◆ **TASK**
Give the data again exactly as it appears.

◆ **INFORMATION SUPPLIED**
+-------+
# Values estimated by a neural network for materials that may not exist (not simulated directly)

Calculations on non-crystalline Si₀.₅₄Al₀.₂₄La₀.₂₂OxNy (N/(N+O) = 0.08) with an ML model of a learned potential yield a volumetric mass density of 3.47 g/cm3.
Calculations on non-crystalline Si₀.₄₅Ta₀.₃₈Al₀.₁₇OxNy (N/(N+O) = 0.36) with an ML model of a learned potential yield a volumetric mass density of 4.93 g/cm3.
Calculations on non-crystalline S₄₈Se₄₀Si₁₂ with an ML model of a learned potential yield a volumetric mass density of 2.71 g/cm3.
Calculations on non-crystalline Si₀.₆Al₀.₂₄Sr₀.₁₆O₁.₇₂ with an ML model of a learned potential yield a volumetric mass density of 2.72 g/cm3.
With an ML model of a learned potential, we obtain for non-crystalline As₁₁Ga₂₁Sb₂₂Se₄₆ a volumetric mass density of 5.08 g/cm3.
With an ML model of a learned potential, we obtain for non-crystalline Mg₀.₄₉Si₀.₃₁Ti₀.₂O₁.₅₁ a volumetric mass density of 3.03 g/cm3.
With an ML model of a learned potential, we obtain for amorphous P39Si48Se13 a volumetric mass density of 3.26 g/cm3.
With an ML model of a learned potential, we obtain for non-crystalline As₅₂Si₁₄Te₃₄ a volumetric mass density of 4.69 g/cm3.
Calculations on amorphous Si87Sr13 oxide with an ML model of a learned potential yield a volumetric mass density of 2.50 g/cm3.
With an ML model of a learned potential, we obtain for non-crystalline Si₀.₅₄Al₀.₃₂Y₀.₁₄O₁.₇₇ a volumetric mass density of 2.79 g/cm3.
With an ML model of a learned potential, we obtain for non-crystalline As₃₆Si₄₃Te₂₁ a volumetric mass density of 4.13 g/cm3.
Calculations on non-crystalline Ge₁₄Se₅₀Te₃₆ with an ML model of a learned potential yield a volumetric mass density of 4.71 g/cm3.
Calculations on non-crystalline Si₀.₅₄Ti₀.₃₆Al₀.₁O₁.₉₅ with an ML model of a learned potential yield a volumetric mass density of 2.72 g/cm3.
With an ML model of a learned potential, we obtain for non-crystalline Si₀.₆₃Al₀.₃₇O₁.₈₁₅ a volumetric mass density of 2.36 g/cm3.
Calculations on amorphous Si61Al26Y13 oxynitride with 6% N with an ML model of a learned potential yield a volumetric mass density of 2.80 g/cm3.
Calculations on non-crystalline Si₀.₇₅Al₀.₂Y₀.₀₅OxNy (N/(N+O) = 0.18) with an ML model of a learned potential yield a volumetric mass density of 2.63 g/cm3.
With an ML model of a learned potential, we obtain for non-crystalline Ga₂Se₈₃Si₆Te₉ a volumetric mass density of 4.13 g/cm3.
With an ML model of a learned potential, we obtain for non-crystalline GeOxNy (N/(N+O) = 0.36) a volumetric mass density of 3.85 g/cm3.
With an ML model of a learned potential, we obtain for non-crystalline As₂₇Ge₁₄Se₄₉Si₁₀ a volumetric mass density of 3.99 g/cm3.
Calculations on non-crystalline Ga₁₈Sb₂₅Se₄₉Si₈ with an ML model of a learned potential yield a volumetric mass density of 4.82 g/cm3.
With an ML model of a learned potential, we obtain for non-crystalline Si₀.₇₆Sr₀.₁₅Ti₀.₀₉OxNy (N/(N+O) = 0.18) a volumetric mass density of 2.84 g/cm3.
Calculations on non-crystalline As₃₂Ga₁₀Ge₁₁S₄₇ with an ML model of a learned potential yield a volumetric mass density of 3.47 g/cm3.
Calculations on non-crystalline Ga₂₂Te₇₈ with an ML model of a learned potential yield a volumetric mass density of 5.44 g/cm3.
Calculations on non-crystalline Ge₃₄Sb₅Se₃₉Si₁₃Te₉ with an ML model of a learned potential yield a volumetric mass density of 4.38 g/cm3.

Formula & Space group & System & Functional & Defect formation energy E_form of a closely spaced antisite pair [eV] \\
\hline
MoIr & Pmma & Ir and Mo on each other's sites, charge: 0 & ML-r2SCAN meta-GGA & 1.37 \\
Co₄Ga₃Sn & No. 229 & interchange of one Co atom and one Sn atom, charge: 0 & ML-r2SCAN meta-GGA & 1.19 \\
RbAl5P8O28 & Pnma & Al and Rb on each other's sites, charge: 0 & ML-r2SCAN meta-GGA & 6.12 \\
+-------+
◆ **EXPECTED OUTPUT**
# Values estimated by a neural network for materials that may not exist (not simulated directly)

Calculations on non-crystalline Si₀.₅₄Al₀.₂₄La₀.₂₂OxNy (N/(N+O) = 0.08) with an ML model of a learned potential yield a volumetric mass density of 3.47 g/cm3.
Calculations on non-crystalline Si₀.₄₅Ta₀.₃₈Al₀.₁₇OxNy (N/(N+O) = 0.36) with an ML model of a learned potential yield a volumetric mass density of 4.93 g/cm3.
Calculations on non-crystalline S₄₈Se₄₀Si₁₂ with an ML model of a learned potential yield a volumetric mass density of 2.71 g/cm3.
Calculations on non-crystalline Si₀.₆Al₀.₂₄Sr₀.₁₆O₁.₇₂ with an ML model of a learned potential yield a volumetric mass density of 2.72 g/cm3.
With an ML model of a learned potential, we obtain for non-crystalline As₁₁Ga₂₁Sb₂₂Se₄₆ a volumetric mass density of 5.08 g/cm3.
With an ML model of a learned potential, we obtain for non-crystalline Mg₀.₄₉Si₀.₃₁Ti₀.₂O₁.₅₁ a volumetric mass density of 3.03 g/cm3.
With an ML model of a learned potential, we obtain for amorphous P39Si48Se13 a volumetric mass density of 3.26 g/cm3.
With an ML model of a learned potential, we obtain for non-crystalline As₅₂Si₁₄Te₃₄ a volumetric mass density of 4.69 g/cm3.
Calculations on amorphous Si87Sr13 oxide with an ML model of a learned potential yield a volumetric mass density of 2.50 g/cm3.
With an ML model of a learned potential, we obtain for non-crystalline Si₀.₅₄Al₀.₃₂Y₀.₁₄O₁.₇₇ a volumetric mass density of 2.79 g/cm3.
With an ML model of a learned potential, we obtain for non-crystalline As₃₆Si₄₃Te₂₁ a volumetric mass density of 4.13 g/cm3.
Calculations on non-crystalline Ge₁₄Se₅₀Te₃₆ with an ML model of a learned potential yield a volumetric mass density of 4.71 g/cm3.
Calculations on non-crystalline Si₀.₅₄Ti₀.₃₆Al₀.₁O₁.₉₅ with an ML model of a learned potential yield a volumetric mass density of 2.72 g/cm3.
With an ML model of a learned potential, we obtain for non-crystalline Si₀.₆₃Al₀.₃₇O₁.₈₁₅ a volumetric mass density of 2.36 g/cm3.
Calculations on amorphous Si61Al26Y13 oxynitride with 6% N with an ML model of a learned potential yield a volumetric mass density of 2.80 g/cm3.
Calculations on non-crystalline Si₀.₇₅Al₀.₂Y₀.₀₅OxNy (N/(N+O) = 0.18) with an ML model of a learned potential yield a volumetric mass density of 2.63 g/cm3.
With an ML model of a learned potential, we obtain for non-crystalline Ga₂Se₈₃Si₆Te₉ a volumetric mass density of 4.13 g/cm3.
With an ML model of a learned potential, we obtain for non-crystalline GeOxNy (N/(N+O) = 0.36) a volumetric mass density of 3.85 g/cm3.
With an ML model of a learned potential, we obtain for non-crystalline As₂₇Ge₁₄Se₄₉Si₁₀ a volumetric mass density of 3.99 g/cm3.
Calculations on non-crystalline Ga₁₈Sb₂₅Se₄₉Si₈ with an ML model of a learned potential yield a volumetric mass density of 4.82 g/cm3.
With an ML model of a learned potential, we obtain for non-crystalline Si₀.₇₆Sr₀.₁₅Ti₀.₀₉OxNy (N/(N+O) = 0.18) a volumetric mass density of 2.84 g/cm3.
Calculations on non-crystalline As₃₂Ga₁₀Ge₁₁S₄₇ with an ML model of a learned potential yield a volumetric mass density of 3.47 g/cm3.
Calculations on non-crystalline Ga₂₂Te₇₈ with an ML model of a learned potential yield a volumetric mass density of 5.44 g/cm3.
Calculations on non-crystalline Ge₃₄Sb₅Se₃₉Si₁₃Te₉ with an ML model of a learned potential yield a volumetric mass density of 4.38 g/cm3.

Formula & Space group & System & Functional & Defect formation energy E_form of a closely spaced antisite pair [eV] \\
\hline
MoIr & Pmma & Ir and Mo on each other's sites, charge: 0 & ML-r2SCAN meta-GGA & 1.37 \\
Co₄Ga₃Sn & No. 229 & interchange of one Co atom and one Sn atom, charge: 0 & ML-r2SCAN meta-GGA & 1.19 \\
RbAl5P8O28 & Pnma & Al and Rb on each other's sites, charge: 0 & ML-r2SCAN meta-GGA & 6.12 \\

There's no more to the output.